### ABOUT THIS EXERCISE
Exactly the lines below from the one with "Fe -3.747 -3.561 -6.18" up to and including the one with "Zr -4.967 -2.859 -0.517" make up the answer, with nothing else added.

---

Relaxed point defects in Zr2NiFe3 (P63/mmc)

Each is one defect in a periodic cell, named by the atoms that it adds and removes. Nearby atoms may have rearranged, and its site needn't be the most stable one. Unless it was free, the lattice is the bulk crystal's, which may come from another functional.

One Zr vacancy (Fe24Ni8Zr15, net moment 0.3 μB), relaxed in r2SCAN:
47
Lattice="-4.948 0 8.2405 -4.948 0 -8.2405 4.948 -8.5702 0" pbc="T T T"
Fe -1.254 -7.877 -6.171
Fe -2.493 -5.729 -6.18
Fe -3.738 -3.558 -6.204
Fe -4.948 -1.463 -6.195
Zr 0 -5.721 -4.901
Zr -2.476 -1.432 -4.656
Ni -2.47 -4.267 -4.146
Ni -4.948 -0.019 -4.115
Zr -2.428 -7.128 -3.577
Zr -4.948 -2.849 -3.558
Fe -3.721 -5.015 -2.16
Fe 0 -7.128 -2.061
Fe -1.222 -5.026 -2.079
Fe 1.222 -5.026 -2.079
Fe -2.484 -2.838 -2.059
Fe -1.26 -0.717 -2.065
Fe -6.201 -0.721 -2.042
Fe -3.695 -0.721 -2.042
Zr 0 -2.865 -0.514
Zr -2.829 -6.945 -0.42
Zr 2.829 -6.945 -0.42
Zr -4.948 -3.269 -0.42
Ni 0 -8.569 -0.009
Ni -2.408 -4.259 -0.005
Ni 2.408 -4.259 -0.005
Ni 0 -0.078 -0.002
Zr 0 -5.841 0.45
Zr -7.324 -1.373 0.471
Zr -2.572 -1.373 0.471
Fe -1.21 -3.558 2.037
Fe -4.948 -1.473 2.046
Fe -3.694 -7.877 2.07
Fe -1.271 -7.844 2.055
Fe 1.271 -7.844 2.055
Fe -2.455 -5.729 2.061
Fe -6.189 -3.558 2.051
Fe -3.707 -3.558 2.051
Zr 0 -5.716 3.544
Zr -2.472 -1.432 3.585
Ni -2.478 -4.267 4.095
Ni -4.948 -0.027 4.09
Zr -4.948 -2.907 4.632
Zr -2.52 -7.128 4.664
Fe 0 -7.134 6.072
Fe -1.227 -5.015 6.081
Fe -2.464 -2.838 6.182
Fe -3.688 -0.717 6.175

One Fe vacancy (Fe23Ni8Zr16, net moment 1.6 μB), relaxed in r2SCAN:
47
Lattice="-4.948 0 8.2405 -4.948 0 -8.2405 4.948 -8.5702 0" pbc="T T T"
Ni -2.474 -4.289 -8.23
Fe -1.24 -7.839 -6.18
Fe -2.474 -5.731 -6.18
Fe -3.747 -3.561 -6.18
Fe -4.945 -1.44 -6.18
Zr 0.027 -5.717 -4.629
Zr -2.474 -1.405 -4.644
Ni -2.474 -4.289 -4.131
Ni -4.949 -0.003 -4.116
Zr -2.474 -7.135 -3.625
Zr -4.929 -2.859 -3.604
Fe 0 -7.123 -2.06
Fe -3.725 -5.01 -2.063
Fe -1.224 -5.01 -2.063
Fe 1.224 -5.01 -2.057
Fe -2.474 -2.845 -2.052
Fe -6.201 -0.729 -2.069
Fe -3.695 -0.729 -2.051
Fe -1.253 -0.729 -2.051
Zr -2.474 -7.164 -0.584
Zr 2.474 -7.135 -0.495
Zr -4.967 -2.859 -0.517
Zr 0.019 -2.859 -0.517
Ni -2.474 -4.276 -0.005
Ni -4.947 -0.003 -0.005
Ni -0.001 -0.003 -0.005
Zr -4.921 -5.717 0.509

---

### ANSWER SPACE
Fe -3.747 -3.561 -6.18
Fe -4.945 -1.44 -6.18
Zr 0.027 -5.717 -4.629
Zr -2.474 -1.405 -4.644
Ni -2.474 -4.289 -4.131
Ni -4.949 -0.003 -4.116
Zr -2.474 -7.135 -3.625
Zr -4.929 -2.859 -3.604
Fe 0 -7.123 -2.06
Fe -3.725 -5.01 -2.063
Fe -1.224 -5.01 -2.063
Fe 1.224 -5.01 -2.057
Fe -2.474 -2.845 -2.052
Fe -6.201 -0.729 -2.069
Fe -3.695 -0.729 -2.051
Fe -1.253 -0.729 -2.051
Zr -2.474 -7.164 -0.584
Zr 2.474 -7.135 -0.495
Zr -4.967 -2.859 -0.517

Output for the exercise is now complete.